→ **Task details**:
Write how many lines in the records below include the string "frequency". No other text should be given.

=-=-=

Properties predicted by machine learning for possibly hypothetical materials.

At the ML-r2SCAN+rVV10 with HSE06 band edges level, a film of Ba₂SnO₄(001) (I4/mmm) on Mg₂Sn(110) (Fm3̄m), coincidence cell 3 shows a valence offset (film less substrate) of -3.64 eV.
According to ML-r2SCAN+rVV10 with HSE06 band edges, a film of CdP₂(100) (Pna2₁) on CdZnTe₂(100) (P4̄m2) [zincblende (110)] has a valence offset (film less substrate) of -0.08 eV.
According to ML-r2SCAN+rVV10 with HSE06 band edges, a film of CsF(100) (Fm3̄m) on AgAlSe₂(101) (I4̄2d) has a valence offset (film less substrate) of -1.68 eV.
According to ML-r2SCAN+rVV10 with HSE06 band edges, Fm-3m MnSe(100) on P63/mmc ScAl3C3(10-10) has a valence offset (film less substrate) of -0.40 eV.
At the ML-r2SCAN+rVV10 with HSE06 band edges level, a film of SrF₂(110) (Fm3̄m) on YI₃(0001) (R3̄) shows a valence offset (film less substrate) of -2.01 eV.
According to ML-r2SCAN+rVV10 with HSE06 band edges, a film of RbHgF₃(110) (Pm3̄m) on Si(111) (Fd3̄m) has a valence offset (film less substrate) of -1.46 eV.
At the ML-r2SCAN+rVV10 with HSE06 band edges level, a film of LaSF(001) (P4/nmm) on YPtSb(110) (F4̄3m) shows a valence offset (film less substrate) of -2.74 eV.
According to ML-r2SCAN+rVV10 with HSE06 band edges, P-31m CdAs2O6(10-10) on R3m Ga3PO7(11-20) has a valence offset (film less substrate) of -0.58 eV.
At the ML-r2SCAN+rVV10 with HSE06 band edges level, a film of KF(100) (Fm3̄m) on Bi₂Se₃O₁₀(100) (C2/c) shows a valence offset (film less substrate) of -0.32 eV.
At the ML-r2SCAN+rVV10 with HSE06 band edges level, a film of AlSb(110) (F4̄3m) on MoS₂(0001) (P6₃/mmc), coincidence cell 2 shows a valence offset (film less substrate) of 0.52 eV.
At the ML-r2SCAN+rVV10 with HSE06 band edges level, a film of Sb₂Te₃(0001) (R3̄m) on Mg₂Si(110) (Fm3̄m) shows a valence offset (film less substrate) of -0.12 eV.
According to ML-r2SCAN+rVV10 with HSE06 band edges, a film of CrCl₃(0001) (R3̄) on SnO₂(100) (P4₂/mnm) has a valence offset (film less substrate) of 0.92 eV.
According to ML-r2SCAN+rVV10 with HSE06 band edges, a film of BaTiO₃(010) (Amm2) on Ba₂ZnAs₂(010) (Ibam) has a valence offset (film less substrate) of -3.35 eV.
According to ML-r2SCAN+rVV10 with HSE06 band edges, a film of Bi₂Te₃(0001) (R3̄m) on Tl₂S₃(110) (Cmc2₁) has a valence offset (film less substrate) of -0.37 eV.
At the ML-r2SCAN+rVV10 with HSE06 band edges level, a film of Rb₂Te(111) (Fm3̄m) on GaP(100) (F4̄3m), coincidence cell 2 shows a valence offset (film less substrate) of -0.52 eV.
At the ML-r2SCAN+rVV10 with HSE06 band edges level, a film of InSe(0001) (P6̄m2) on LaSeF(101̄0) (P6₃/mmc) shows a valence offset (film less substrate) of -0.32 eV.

=-=-=

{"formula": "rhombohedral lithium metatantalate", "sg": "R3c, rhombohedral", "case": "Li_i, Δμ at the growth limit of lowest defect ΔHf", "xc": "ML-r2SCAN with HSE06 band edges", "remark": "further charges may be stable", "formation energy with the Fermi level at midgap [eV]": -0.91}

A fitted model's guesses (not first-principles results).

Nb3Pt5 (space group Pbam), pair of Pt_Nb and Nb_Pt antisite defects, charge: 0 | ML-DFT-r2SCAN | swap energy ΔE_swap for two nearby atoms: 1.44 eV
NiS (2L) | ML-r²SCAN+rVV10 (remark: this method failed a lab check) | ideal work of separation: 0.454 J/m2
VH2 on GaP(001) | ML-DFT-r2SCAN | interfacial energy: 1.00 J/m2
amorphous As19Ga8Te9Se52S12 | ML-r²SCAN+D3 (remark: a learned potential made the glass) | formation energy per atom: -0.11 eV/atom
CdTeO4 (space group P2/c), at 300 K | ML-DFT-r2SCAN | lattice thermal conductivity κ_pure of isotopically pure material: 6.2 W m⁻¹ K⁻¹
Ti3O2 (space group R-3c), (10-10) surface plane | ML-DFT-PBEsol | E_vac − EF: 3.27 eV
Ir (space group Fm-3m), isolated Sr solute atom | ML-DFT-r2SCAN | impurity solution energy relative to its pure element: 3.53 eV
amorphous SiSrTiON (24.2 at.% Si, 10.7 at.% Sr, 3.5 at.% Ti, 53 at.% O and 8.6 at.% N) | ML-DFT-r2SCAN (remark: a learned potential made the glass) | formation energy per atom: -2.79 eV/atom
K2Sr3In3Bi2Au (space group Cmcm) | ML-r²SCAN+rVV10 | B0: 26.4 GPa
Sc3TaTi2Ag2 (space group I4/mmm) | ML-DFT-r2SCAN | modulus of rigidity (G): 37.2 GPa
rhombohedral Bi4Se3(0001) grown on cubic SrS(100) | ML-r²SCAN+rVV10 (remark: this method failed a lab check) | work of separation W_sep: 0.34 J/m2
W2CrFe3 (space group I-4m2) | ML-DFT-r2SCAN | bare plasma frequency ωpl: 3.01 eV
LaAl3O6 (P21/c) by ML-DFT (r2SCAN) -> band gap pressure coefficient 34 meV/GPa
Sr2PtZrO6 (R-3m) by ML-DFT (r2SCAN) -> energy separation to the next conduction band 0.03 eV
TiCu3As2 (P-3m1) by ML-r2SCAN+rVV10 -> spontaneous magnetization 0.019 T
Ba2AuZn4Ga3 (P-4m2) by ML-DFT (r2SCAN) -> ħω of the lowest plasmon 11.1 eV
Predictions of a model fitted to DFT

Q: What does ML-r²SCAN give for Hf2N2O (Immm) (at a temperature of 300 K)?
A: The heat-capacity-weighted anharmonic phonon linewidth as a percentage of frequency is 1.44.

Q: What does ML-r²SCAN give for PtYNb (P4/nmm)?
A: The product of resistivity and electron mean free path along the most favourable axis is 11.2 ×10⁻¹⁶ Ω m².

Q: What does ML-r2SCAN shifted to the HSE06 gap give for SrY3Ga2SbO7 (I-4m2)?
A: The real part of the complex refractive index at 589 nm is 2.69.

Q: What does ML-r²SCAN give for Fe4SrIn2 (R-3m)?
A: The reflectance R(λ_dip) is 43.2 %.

=-=-=

→ **Written response**:
2